Which lines of the listing below contain the word "place"? Copy each of them.

□ □ □

Relaxed point defects in CaY2O4 (Fd-3m)

Each is one defect in a periodic cell, named by the atoms that it adds and removes. Nearby atoms may have rearranged, and its site needn't be the most stable one. Unless it was free, the lattice is the bulk crystal's, which may come from another functional.

Na in place of one Y atom (Ca8NaO32Y15), loosely relaxed in r2SCAN:
56
Lattice="0 0 9.5997 0 -9.5997 0 9.5997 0 0" pbc="T T T"
Y 4.788 -9.555 0.034
Y 2.447 -2.398 0.046
O 7.09 -9.477 0.069
O 0.144 -2.538 0.103
O 4.968 -7.259 0.237
O 2.328 -4.677 0.215
Ca 1.255 -8.34 1.226
Ca 6.11 -3.541 1.163
O 7.177 -7.38 2.229
O 0.134 -4.69 2.223
O 4.985 -9.423 2.303
O 2.302 -2.537 2.321
Y 7.251 -0.001 2.349
Y 0.01 -2.375 2.381
O 7.37 -2.222 2.424
O 2.651 -6.982 2.542
Y 2.273 -4.774 2.526
O 9.532 -0.125 2.513
Y 4.925 -7.207 2.576
O 5.56 -4.903 2.973
Ca 8.437 -6.061 3.492
Ca 3.591 -1.113 3.628
O 6.63 -4.697 4.043
O 9.364 -2.342 4.633
O 7.298 -0.176 4.613
O 4.612 -7.286 4.733
O 2.282 -4.976 4.686
Y 7.024 -2.392 4.677
Y 9.566 -0.045 4.814
O 0.067 -7.378 4.905
Y 2.42 -7.198 4.853
O 2.202 -9.5 4.972
O 4.868 -2.31 4.992
Na 4.553 -4.807 5.054
Ca 5.974 -8.486 6.01
Ca 1.146 -3.567 6.009
O 7.062 -2.619 6.95
O 0.076 -9.492 7.082
O 2.217 -7.331 7.119
Y 9.555 -7.205 7.155
Y 4.749 -2.405 7.182
Y 2.37 -0.001 7.234
O 7.28 -7.063 7.301
O 9.384 -4.926 7.274
Y 7.071 -4.825 7.327
O 4.909 -4.628 7.317
O 2.483 -2.272 7.385
O 4.633 -0.101 7.399
Ca 8.378 -1.261 8.346
Ca 3.592 -6.037 8.456
O 9.502 -7.063 9.455
O 7.376 -4.913 9.463
Y 0.07 -4.801 9.533
O 4.699 -2.222 9.533
O 2.519 -0.111 9.528
Y 7.222 -7.228 9.59

Na in place of one Y atom (Ca8NaO32Y15, charge +2), loosely relaxed in r2SCAN:
56
Lattice="0 0 9.5997 0 -9.5997 0 9.5997 0 0" pbc="T T T"
Y 7.241 -7.251 0.037
Y 4.847 -0.054 0.049
O 7.122 -9.507 0.141
O 2.255 -4.682 0.053
O 0.143 -2.514 0.077
O 4.962 -7.356 0.17
Ca 1.324 -8.439 1.189
Ca 6.031 -3.579 1.193
O 0.102 -4.614 2.175
O 2.295 -2.487 2.226
O 4.982 -9.382 2.32
O 7.094 -7.292 2.313
O 4.638 -4.907 2.334
Y 7.239 -9.566 2.405
Y 4.842 -7.082 2.356
Y 2.411 -4.769 2.358
Y 0.026 -2.367 2.367
O 7.342 -2.244 2.54
O 9.518 -0.04 2.548
O 2.566 -7.063 2.621
Ca 8.861 -6.342 3.26
Ca 3.584 -1.086 3.555
Na 4.335 -4.199 4.442
O 2.233 -4.888 4.572
O 9.454 -2.264 4.648
O 7.428 -0.067 4.705
Y 7.185 -2.188 4.761
Y 0.126 -0.012 4.808
Y 2.385 -7.031 4.899
O 5.011 -2.206 4.916
O 2.366 -9.354 4.957
O 0.184 -7.346 5.017
O 4.852 -6.792 5.073
O 5.555 -5.609 5.562
Ca 1.14 -3.576 6.005
Ca 6.124 -8.492 6.122
O 4.873 -4.978 6.74
O 7.076 -2.702 6.959
O 0.183 -9.524 7.098
O 2.296 -7.32 7.149
Y 4.802 -2.346 7.097
Y 2.463 -9.595 7.21
Y 0.036 -7.27 7.278
O 9.392 -4.975 7.266
Y 7.23 -4.899 7.297
O 2.582 -2.291 7.27
O 7.378 -7.137 7.397
O 4.748 -0.161 7.373
Ca 8.392 -1.256 8.359
Ca 3.59 -6.08 8.488
O 7.285 -4.948 9.409
O 4.725 -2.337 9.378
O 2.611 -0.153 9.472
O 9.502 -7.058 9.577
Y 0.027 -4.77 9.556
Y 2.437 -2.416 9.555

Na in place of one Y atom (Ca8NaO32Y15, charge -1, atomic moments summing to 0.9 μB), loosely relaxed in r2SCAN:
56
Lattice="0 0 9.5997 0 -9.5997 0 9.5997 0 0" pbc="T T T"
O 7.076 -9.484 0.105
O 4.931 -7.346 0.112
O 2.25 -4.661 0.123
O 0.106 -2.522 0.11
Ca 1.204 -8.379 1.21
Ca 5.982 -3.598 1.152
O 4.932 -9.48 2.244
O 0.108 -4.658 2.244
O 7.096 -7.331 2.257
O 4.64 -4.947 2.338
O 2.262 -2.495 2.263
Y 4.816 -7.16 2.428
Y 2.425 -4.771 2.447
Y 9.589 -2.398 2.39
Y 7.19 -0.001 2.38
O 2.524 -7.061 2.529
O 7.316 -2.272 2.489
O 9.472 -0.118 2.509
Ca 8.429 -5.999 3.592
Ca 3.598 -1.162 3.589
O 4.641 -7.245 4.64
O 9.47 -2.253 4.649
O 2.352 -4.941 4.652
O 7.326 -0.132 4.65
Y 2.426 -7.146 4.818
Na 4.795 -4.806 4.793
Y 7.155 -2.455 4.764
Y 9.589 0 4.789
O 2.249 -9.468 4.929
O 0.109 -7.347 4.932
O 7.222 -4.66 4.924
O 4.937 -2.348 4.94
Ca 5.98 -8.434 5.991
Ca 1.152 -3.6 5.99
O 0.108 -9.482 7.068
O 2.262 -7.328 7.094
Y 7.155 -4.827 7.131
O 7.058 -2.538 7.052
Y 2.39 -9.598 7.201
Y 9.59 -7.202 7.191
O 4.937 -4.651 7.24
Y 4.768 -2.437 7.152
O 7.318 -7.103 7.318
O 9.47 -4.941 7.335
O 2.488 -2.269 7.323
O 4.646 -0.12 7.332
Ca 3.598 -6.002 8.427
Ca 8.378 -1.219 8.372
O 9.472 -7.079 9.47
O 7.328 -4.939 9.453
O 4.647 -2.255 9.468
O 2.506 -0.115 9.476
Y 7.189 -7.209 9.588
Y 9.59 -4.8 9.59
Y 2.389 -2.391 9.592
Y 4.791 0 9.588

Na in place of one Y atom (Ca8NaO32Y15, charge +1, atomic moments summing to 0.8 μB), loosely relaxed in r2SCAN:
56
Lattice="0 0 9.5997 0 -9.5997 0 9.5997 0 0" pbc="T T T"
Y 4.792 -9.57 0.002
Y 7.214 -7.229 0.004
Y 2.421 -2.397 0.046
O 7.089 -9.483 0.078
O 0.127 -2.549 0.125
O 4.958 -7.272 0.248
O 2.321 -4.679 0.222
Ca 6.096 -3.475 1.096
Ca 1.249 -8.37 1.211
O 7.143 -7.389 2.245
O 0.111 -4.707 2.235
O 4.978 -9.483 2.309
O 2.286 -2.571 2.327
Y 7.264 -0.013 2.335
Y 9.593 -2.398 2.4
Y 4.875 -7.317 2.546
O 2.632 -7.017 2.544
Y 2.247 -4.807 2.515
O 7.338 -2.258 2.471
O 9.522 -0.141 2.516
O 5.561 -4.917 3.021
Ca 8.519 -6.156 3.473
Ca 3.572 -1.176 3.63
O 6.579 -4.695 3.908
O 7.296 -0.12 4.625
O 4.654 -7.14 4.72
O 2.258 -4.976 4.68
Y 7.037 -2.284 4.74
O 9.35 -2.333 4.651
Y 0.003 -0.036 4.81
O 0.099 -7.382 4.912
Y 2.437 -7.184 4.868
O 2.239 -9.495 4.973
O 4.872 -2.408 4.976
Na 4.452 -4.76 5.126
Ca 5.97 -8.417 6.024
Ca 1.124 -3.569 6.023
O 7.058 -2.591 6.977
O 0.083 -9.483 7.07
O 2.219 -7.32 7.125
Y 2.364 -9.596 7.24
Y 9.557 -7.202 7.171
Y 4.731 -2.407 7.178
O 7.277 -7.032 7.31
O 9.37 -4.923 7.287
O 4.915 -4.619 7.333
Y 7.08 -4.795 7.378
O 2.474 -2.273 7.386
O 4.634 -0.095 7.372
Ca 8.399 -1.243 8.353
Ca 3.585 -6.034 8.47
O 9.487 -7.066 9.47
O 7.362 -4.911 9.51
Y 0.063 -4.807 9.544
O 4.688 -2.222 9.517
O 2.531 -0.12 9.523

Na in place of one Y atom (Ca8NaO32Y15, charge +3, atomic moments summing to 0.9 μB), loosely relaxed in r2SCAN:
56
Lattice="0 0 9.5997 0 -9.5997 0 9.5997 0 0" pbc="T T T"
Y 7.252 -7.253 0.02
O 2.265 -4.689 0.047
Y 4.859 -0.051 0.046
O 7.123 -9.51 0.129
O 0.157 -2.521 0.096
O 4.966 -7.363 0.177
Ca 1.296 -8.441 1.19
Ca 6.028 -3.577 1.184
O 0.134 -4.642 2.181
O 2.306 -2.515 2.242
O 4.987 -9.383 2.308
O 7.107 -7.316 2.291
O 4.639 -4.914 2.321
Y 2.426 -4.805 2.312
Y 7.248 -9.586 2.386
Y 4.872 -7.082 2.36
Y 0.005 -2.393 2.38
O 9.527 -0.069 2.549
O 2.581 -7.079 2.633
O 7.344 -2.264 2.555
Ca 8.796 -6.301 3.295
Ca 3.609 -1.075 3.543
Na 4.356 -4.195 4.428
O 2.237 -4.877 4.56
O 9.453 -2.257 4.66
O 7.419 -0.071 4.696
Y 7.173 -2.196 4.773
Y 0.096 -0.002 4.809
Y 2.399 -7.033 4.908
O 4.992 -2.19 4.919
O 2.373 -9.337 4.955
O 0.209 -7.337 4.99
O 4.844 -6.8 5.081
O 5.542 -5.613 5.57
Ca 1.119 -3.568 6.024
Ca 6.127 -8.48 6.131
O 4.864 -4.978 6.75
O 7.066 -2.678 6.968
O 0.184 -9.512 7.088
O 2.292 -7.316 7.142
Y 4.81 -2.336 7.103
Y 2.451 -9.571 7.234
Y 0.026 -7.255 7.266
O 9.387 -4.962 7.271
Y 7.216 -4.873 7.301
O 2.567 -2.272 7.277
O 7.379 -7.114 7.384
O 4.731 -0.153 7.371
Ca 8.416 -1.254 8.372
Ca 3.601 -6.099 8.484
O 7.299 -4.945 9.416
O 4.709 -2.329 9.382
Y 2.435 -2.428 9.55
O 2.596 -0.159 9.484
O 9.513 -7.064 9.556
Y 0.023 -4.78 9.557

Na in place of one Y atom (Ca16NaO64Y31, charge -2), relaxed in r2SCAN:
112
Lattice="9.5997 -9.5997 0 9.5997 0 9.5997 0 -9.5997 9.5997" pbc="T T T"
O 7.082 -7.318 2.278
O 2.283 -2.52 2.279
Y 9.601 -11.996 2.409
Y 7.206 -9.601 2.408
Y 4.811 -7.197 2.4
Y 2.405 -4.791 2.4
O 9.481 -9.721 2.512
O 4.681 -4.921 2.524
Ca 8.442 -5.997 3.6
Ca 3.606 -1.159 3.6
O 9.489 -11.857 4.657
O 7.344 -9.713 4.657
O 4.68 -7.073 4.676
O 2.529 -4.921 4.676
Y 9.602 -9.599 4.799
Y 2.405 -7.197 4.806
Y 4.803 -4.799 4.798
O 11.862 -9.485 4.938
O 9.716 -7.339 4.939
O 7.077 -4.677 4.919
O 4.925 -2.526 4.92
Ca 10.761 -13.202 5.994
Ca 6 -8.441 5.994
O 7.071 -12.13 7.065
O 9.724 -9.478 7.085
O 2.284 -7.318 7.077
O 11.866 -7.334 7.102
O 4.924 -4.677 7.072
O 7.074 -2.527 7.069
Y 9.601 -16.788 7.201
Y 2.413 -9.601 7.201
Y 11.999 -9.597 7.187
Y 9.604 -7.203 7.188
Y 7.2 -4.807 7.195
Y 4.794 -2.402 7.195
O 9.489 -14.539 7.339
O 12.123 -11.88 7.317
O 4.662 -9.713 7.339
O 14.276 -9.737 7.328
O 7.321 -7.078 7.317
O 9.464 -4.926 7.328
Ca 8.383 -10.818 8.379
Ca 3.606 -5.996 8.439
Ca 13.21 -5.992 8.399
Ca 8.406 -1.197 8.4
O 9.481 -16.685 9.476
O 7.343 -14.54 9.484
O 4.661 -11.859 9.484
O 14.275 -11.868 9.459
O 2.515 -9.721 9.476
O 12.13 -9.724 9.473
O 9.477 -7.071 9.473
O 7.334 -4.926 9.459
Y 7.206 -16.789 9.596
Y 9.602 -14.399 9.598
Y 2.413 -11.996 9.596
Y 11.999 -12.01 9.599
Y 4.802 -9.6 9.598
Y 14.402 -9.599 9.597
Y 7.192 -7.203 9.599
Y 9.603 -4.799 9.597
O 11.861 -14.258 9.711
O 9.724 -12.113 9.719
O 7.088 -9.478 9.719
O 16.675 -9.475 9.722
O 4.944 -7.341 9.711
O 14.53 -7.33 9.736
O 11.872 -4.672 9.736
O 9.727 -2.527 9.723
Ca 10.821 -17.98 10.817
Ca 6 -13.202 10.757
Ca 15.595 -13.206 10.794
Ca 10.8 -8.401 10.794
O 14.253 -14.548 11.944
O 9.716 -14.258 11.857
O 11.867 -12.093 11.862
O 4.944 -9.485 11.857
O 14.529 -9.461 11.866
O 7.109 -7.335 11.862
O 9.741 -4.673 11.866
Y 9.604 -12.009 11.994
Y 7.193 -9.598 11.994
O 12.134 -16.668 12.129
Y 14.425 -16.741 12.055
Y 12.06 -14.377 12.054
O 7.322 -11.88 12.118
O 16.938 -11.864 12.092
O 9.479 -9.723 12.125
O 12.131 -7.071 12.126
Ca 13.21 -10.797 13.205
Ca 8.405 -5.992 13.205
O 14.254 -16.844 14.25
O 11.956 -14.547 14.249
O 9.464 -11.868 14.27
O 7.333 -9.737 14.271
Y 12.059 -16.743 14.418
Na 14.392 -14.404 14.401
Y 16.744 -12.057 14.375
Y 7.2 -12.001 14.389
Y 9.602 -9.6 14.398
O 16.856 -14.25 14.546
O 14.55 -11.95 14.545
O 11.872 -9.461 14.524
O 9.741 -7.331 14.524
Ca 15.595 -18 15.589
Ca 10.801 -13.206 15.59
Y 16.746 -14.421 16.739
Y 14.381 -12.056 16.74
O 9.727 -9.474 16.67
O 14.551 -14.251 16.846
O 16.938 -16.705 16.933
O 12.097 -11.864 16.933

□ □ □

◆ Solution for this exercise
Na in place of one Y atom (Ca8NaO32Y15), loosely relaxed in r2SCAN:
Na in place of one Y atom (Ca8NaO32Y15, charge +2), loosely relaxed in r2SCAN:
Na in place of one Y atom (Ca8NaO32Y15, charge -1, atomic moments summing to 0.9 μB), loosely relaxed in r2SCAN:
Na in place of one Y atom (Ca8NaO32Y15, charge +1, atomic moments summing to 0.8 μB), loosely relaxed in r2SCAN:
Na in place of one Y atom (Ca8NaO32Y15, charge +3, atomic moments summing to 0.9 μB), loosely relaxed in r2SCAN:
Na in place of one Y atom (Ca16NaO64Y31, charge -2), relaxed in r2SCAN:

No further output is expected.